> Exercise: Restate the entire listing word for word.

━━━

Calculated properties

compound; symmetry; system; functional; a-axis lattice constant [angstrom]; length of lattice vector c [angstrom]; avg. dopant–NN distance (2 neighbors) [angstrom]; lattice volume change on a per-atom basis [%]
InLiO; P4/mmm; Zn substituting for In, under -1.5% of biaxial strain in the (001) plane (on the ordered crystal's own axes), 1 in 8; PBEsol; 2.938; 4.488; 1.832; 0.360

DFT results

- TiSb2 [I4/mcm], (101)-oriented surface, 4.3 Å slab: r2SCAN+SOC density of states within about 0.2 eV of the Fermi energy 0.859 states/eV per atom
Computed values

the gas-phase reaction AlH(N(CH3)2)2 → AlH2(N(CH3)2) + CH3NCH2 by r²SCAN+rVV10//PBE0-D3(BJ) (remark: the same calculation in ωB97M-V missed its lab check on main-group barriers; the saddle lies below the separated products) => activation enthalpy at 298 K (one step) 161.4 kJ/mol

━━━

> Output for this exercise:
Calculated properties

compound; symmetry; system; functional; a-axis lattice constant [angstrom]; length of lattice vector c [angstrom]; avg. dopant–NN distance (2 neighbors) [angstrom]; lattice volume change on a per-atom basis [%]
InLiO; P4/mmm; Zn substituting for In, under -1.5% of biaxial strain in the (001) plane (on the ordered crystal's own axes), 1 in 8; PBEsol; 2.938; 4.488; 1.832; 0.360

DFT results

- TiSb2 [I4/mcm], (101)-oriented surface, 4.3 Å slab: r2SCAN+SOC density of states within about 0.2 eV of the Fermi energy 0.859 states/eV per atom
Computed values

the gas-phase reaction AlH(N(CH3)2)2 → AlH2(N(CH3)2) + CH3NCH2 by r²SCAN+rVV10//PBE0-D3(BJ) (remark: the same calculation in ωB97M-V missed its lab check on main-group barriers; the saddle lies below the separated products) => activation enthalpy at 298 K (one step) 161.4 kJ/mol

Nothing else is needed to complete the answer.